EXERCISE - Each line of the listing that contains the word "adsorbed" is to be copied.

SOURCE MATERIAL -
_ _ _

Simulation summary

- nitrogen-on-oxygen substitutional defect in amorphous indium-gallium-zinc oxide (In:Ga:Zn molar ratio of 1:1:2), at an O site originally bonded to Zn at 1.97 Å, Zn at 2.07 Å, In at 2.13 Å, In at 2.29 Å: r2SCAN (remark: a learned potential made the glass; not checked against measurements, and a related check on crystals missed; one site in one model) O vacancy filling energy relative to ½N2 (q = 0 empty, q = -1 filled, EF at the CBM, negative if exothermic) 0.44 eV, O vacancy filling energy relative to ½N2 (q = +2 empty, q = -1 filled, EF at the CBM, negative if exothermic) 0.05 eV
- F on O's site in amorphous InGaZnO4, at an O site originally bonded to In at 2.06 Å, Zn at 2.16 Å, In at 2.21 Å, In at 2.24 Å: r2SCAN (remark: a learned potential made the glass; not checked against measurements; one site in one model) O vacancy filling energy relative to ½F2 (q = 0 empty, q = +1 filled, EF at the CBM, negative if exothermic) -4.57 eV, O vacancy filling energy relative to ½F2 (q = +2 empty, q = +1 filled, EF at the CBM, negative if exothermic) -5.03 eV
- N on O's site in amorphous In-Ga oxide (In:Ga = 1:1), at an O site originally bonded to Ga at 1.98 Å, Ga at 2.04 Å, In at 2.16 Å, In at 2.54 Å: HSE06 (remark: a learned potential made the glass; not checked against measurements, and a related check on crystals missed; one site in one model) O vacancy filling energy relative to ½N2 (q = 0 empty, q = -1 filled, EF at the CBM, negative if exothermic) -0.52 eV, O vacancy filling energy relative to ½N2 (q = +2 empty, q = -1 filled, EF at the CBM, negative if exothermic) -0.70 eV
- substitutional chlorine impurity (Cl_O) in an amorphous oxide of In and Zn in the atomic ratio 2:1, at an O site originally bonded to In at 2.07 Å, In at 2.15 Å, In at 2.23 Å, In at 2.52 Å: r2SCAN (remark: a learned potential made the glass; not checked against measurements; one site in one model; includes a lasting rearrangement of the glass) O vacancy filling energy relative to ½Cl2 (q = 0 empty, q = +1 filled, EF at the CBM, negative if exothermic) -2.32 eV, O vacancy filling energy relative to ½Cl2 (q = +2 empty, q = +1 filled, EF at the CBM, negative if exothermic) -2.23 eV
- fluorine-on-oxygen substitutional defect in amorphous indium-gallium-zinc oxide (In:Ga:Zn molar ratio of 1:3:2), at an O site originally bonded to Ga at 1.85 Å, In at 2.06 Å, In at 2.12 Å, Zn at 2.47 Å: r2SCAN (remark: a learned potential made the glass; not checked against measurements; one site in one model) O vacancy filling energy relative to ½F2 (q = 0 empty, q = +1 filled, EF at the CBM, negative if exothermic) -4.06 eV, O vacancy filling energy relative to ½F2 (q = +2 empty, q = +1 filled, EF at the CBM, negative if exothermic) -4.58 eV
- F on O's site in amorphous Ga-Zn oxide (Ga:Zn = 1:5), at an O site originally bonded to Zn at 1.82 Å, Zn at 2.05 Å, Zn at 2.12 Å, Zn at 2.18 Å: DD-PBE0 (remark: a learned potential made the glass; not checked against measurements; one site in one model) O vacancy filling energy relative to ½F2 (q = 0 empty, q = +1 filled, EF at the CBM, negative if exothermic) -3.47 eV, O vacancy filling energy relative to ½F2 (q = +2 empty, q = +1 filled, EF at the CBM, negative if exothermic) -4.83 eV
- chlorine-on-oxygen substitutional defect in amorphous indium-gallium-zinc oxide (In:Ga:Zn molar ratio of 4:1:1), mean over sites: HSE06 (remark: a learned potential made the glass; not checked against measurements; the sites that gave a value needn't be typical) O vacancy filling energy relative to ½Cl2 (q = +2 empty, q = +1 filled, EF at the CBM, negative if exothermic) -0.92 eV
Q: What does DFT-r2SCAN give for CdIn2SnO6 in P-6m2?
A: The DOS near E_F (about ±0.2 eV) is 0.097 states/eV per atom.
First-principles data

HgPoCl [C2/m] by r2SCAN+rVV10 -> calculated minimum direct band gap with spin-orbit coupling 0.49 eV
KLiBi2F8 [P-1] by DFT-r2SCAN -> calculated minimum direct band gap with spin-orbit coupling 4.13 eV
AcAgHg2F8 [I-4m2] by DFT-r2SCAN -> calculated minimum direct band gap with spin-orbit coupling 0.88 eV
Cs2PtBr3Cl [Amm2] by r2SCAN+rVV10 -> calculated minimum direct band gap with spin-orbit coupling 1.71 eV
PdSe6I2 [P-1] by r2SCAN+rVV10 -> calculated minimum direct band gap with spin-orbit coupling 0.71 eV
Li2CeI8 [C2/m] by r2SCAN+rVV10 -> calculated minimum direct band gap with spin-orbit coupling 0.62 eV
Cs5Se2I [I4/mcm] by r2SCAN+rVV10 -> calculated minimum direct band gap with spin-orbit coupling 2.03 eV
C5H4N2O5Pb [P2_1/c] by r2SCAN+rVV10 -> calculated minimum direct band gap with spin-orbit coupling 3.02 eV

Computed values

* dehydrated a-SiO2 (1.4 free OH nm⁻², strained and exposed Si), SiHCl3 adsorbed, 1.45 nm² supercell: transition-state theory on ωB97M-V//r²SCAN+rVV10 (remark: not checked against measurements; one patch of a glass that a learned potential made; the slab has a lower form) activation energy for molecular desorption from the Arrhenius equation at 250 °C 0.52 eV, lg(k_des/s⁻¹), molecular desorption, T = 150 °C 9.8, lg(k_des/s⁻¹), molecular desorption, T = 250 °C 11.0, lg(k_des/s⁻¹), molecular desorption, T = 350 °C 11.8, lg(k_des/s⁻¹), molecular desorption, T = 450 °C 12.3
* a-Si3N4 surface bearing 4.3 NH2 groups and 4.3 NH groups per nm², (cyclopentadienyl)tris(dimethylamido)hafnium adsorbed on a full inhibitor layer of butylamine (bound by BuNH2 → C4H11N*; 1.7 per nm²), less one molecule per cell,, 1.16 nm² supercell: transition-state theory on rev-vdW-DF2//r²SCAN+rVV10 (remark: not checked against measurements; one patch of a glass that a learned potential made; the slab has a lower form; with estimated vibrations) activation energy for molecular desorption from the Arrhenius equation at 250 °C 0.94 eV, lg(k_des/s⁻¹), molecular desorption, T = 150 °C 7.8, lg(k_des/s⁻¹), molecular desorption, T = 250 °C 10.0, lg(k_des/s⁻¹), molecular desorption, T = 350 °C 11.5
* (2×1) oxygen-covered W(110) surface (½ ML in threefold sites), tetrakis(ethylmethylamido)hafnium adsorbed, 1.13 nm² supercell: transition-state theory on r²SCAN+rVV10 (remark: not checked against measurements; crowded by its periodic images) activation energy for molecular desorption from the Arrhenius equation at 250 °C 2.58 eV, log10(ν_des / s⁻¹) for desorption of the intact molecule at 250 °C 24.1, lg(k_des/s⁻¹), molecular desorption, T = 150 °C -6.6, lg(k_des/s⁻¹), molecular desorption, T = 250 °C -0.7, lg(k_des/s⁻¹), molecular desorption, T = 350 °C 3.3, lg(k_des/s⁻¹), molecular desorption, T = 450 °C 6.1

_ _ _

TASK RESULT -
* dehydrated a-SiO2 (1.4 free OH nm⁻², strained and exposed Si), SiHCl3 adsorbed, 1.45 nm² supercell: transition-state theory on ωB97M-V//r²SCAN+rVV10 (remark: not checked against measurements; one patch of a glass that a learned potential made; the slab has a lower form) activation energy for molecular desorption from the Arrhenius equation at 250 °C 0.52 eV, lg(k_des/s⁻¹), molecular desorption, T = 150 °C 9.8, lg(k_des/s⁻¹), molecular desorption, T = 250 °C 11.0, lg(k_des/s⁻¹), molecular desorption, T = 350 °C 11.8, lg(k_des/s⁻¹), molecular desorption, T = 450 °C 12.3
* a-Si3N4 surface bearing 4.3 NH2 groups and 4.3 NH groups per nm², (cyclopentadienyl)tris(dimethylamido)hafnium adsorbed on a full inhibitor layer of butylamine (bound by BuNH2 → C4H11N*; 1.7 per nm²), less one molecule per cell,, 1.16 nm² supercell: transition-state theory on rev-vdW-DF2//r²SCAN+rVV10 (remark: not checked against measurements; one patch of a glass that a learned potential made; the slab has a lower form; with estimated vibrations) activation energy for molecular desorption from the Arrhenius equation at 250 °C 0.94 eV, lg(k_des/s⁻¹), molecular desorption, T = 150 °C 7.8, lg(k_des/s⁻¹), molecular desorption, T = 250 °C 10.0, lg(k_des/s⁻¹), molecular desorption, T = 350 °C 11.5
* (2×1) oxygen-covered W(110) surface (½ ML in threefold sites), tetrakis(ethylmethylamido)hafnium adsorbed, 1.13 nm² supercell: transition-state theory on r²SCAN+rVV10 (remark: not checked against measurements; crowded by its periodic images) activation energy for molecular desorption from the Arrhenius equation at 250 °C 2.58 eV, log10(ν_des / s⁻¹) for desorption of the intact molecule at 250 °C 24.1, lg(k_des/s⁻¹), molecular desorption, T = 150 °C -6.6, lg(k_des/s⁻¹), molecular desorption, T = 250 °C -0.7, lg(k_des/s⁻¹), molecular desorption, T = 350 °C 3.3, lg(k_des/s⁻¹), molecular desorption, T = 450 °C 6.1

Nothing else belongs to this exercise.